What to produce: Please return, word for word, the line containing "Band gap (eV)" and each line after it through the end of the data below, and nothing else.

Data records:
Crystal record: AgCd2GaTe4 (I-42m)

The starting structure is a guess, made by putting other elements into another crystal's structure, and relaxing or resizing it with learned potentials.

We optimised the atoms and lattice with plane-wave PBEsol in VASP, keeping the symmetry. We then ran the hybrid HSE06 (VASP) and r2SCAN (GPAW) on the result. For comparison we relaxed it with the machine-learned potential MACE-MPA-0.

Computing times, on virtual CPUs of a shared Intel Xeon server
Method | k-points | One run
PBEsol (VASP) | 8×8×8 | not given
r2SCAN (GPAW) | 8×8×8 | 5.4 min on 8 CPUs
RS-DDH (VASP) | 4×4×4 | not given
HSE06 (VASP) | 4×4×4 | not given
MACE-MPA-0 | n/a | under 1 s on 1 CPU
One run is the wall time to compute the 8-atom cell from scratch, at fixed geometry with those k-points, plus any analysis of its bands, orbitals and charges, which differs between methods. One run of RS-DDH (VASP) leaves out the run for its permittivity.

Spin-orbit coupling is left out of the properties listed below, though the crystal holds Te.

Tetragonal, I-42m (No. 121), with a = 6.382 Å, c = 12.578 Å
Ga 2b (0, 0, 1/2)
Ag 2a (0, 0, 0)
Cd 4d (0, 1/2, 1/4)
Te 8i (0.258, 0.258, 0.1176)

Cd has 4 Te at 2.81 Å; Ga has 4 Te at 2.64 Å; Ag has 4 Te at 2.76 Å.

At 0 K, MACE-MPA-0 finds no imaginary vibration in a supercell of 64 atoms.

Property | Method and value
Band gap (eV) | PBEsol gives 0.44, HSE06 gives 1.40, r2SCAN gives 0.97
Formation energy (eV/atom) | PBEsol gives −0.297, MACE-MPA-0 gives −0.402
Volume per atom (Å³) | PBEsol gives 32.02, MACE-MPA-0 gives 34.32
Bulk modulus (GPa) | MACE-MPA-0 gives 34
Harmonic-mean electron mass (m_e) | PBEsol gives 0.046, r2SCAN gives 0.087
Harmonic-mean hole mass (m_e) | PBEsol gives 0.13, r2SCAN gives 0.22

In PBEsol the gap is direct; the valence edge is mainly Te p; the conduction edge is mainly Te s, Cd s and Ga s.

Solution to this exercise:
Band gap (eV) | PBEsol gives 0.44, HSE06 gives 1.40, r2SCAN gives 0.97
Formation energy (eV/atom) | PBEsol gives −0.297, MACE-MPA-0 gives −0.402
Volume per atom (Å³) | PBEsol gives 32.02, MACE-MPA-0 gives 34.32
Bulk modulus (GPa) | MACE-MPA-0 gives 34
Harmonic-mean electron mass (m_e) | PBEsol gives 0.046, r2SCAN gives 0.087
Harmonic-mean hole mass (m_e) | PBEsol gives 0.13, r2SCAN gives 0.22

In PBEsol the gap is direct; the valence edge is mainly Te p; the conduction edge is mainly Te s, Cd s and Ga s.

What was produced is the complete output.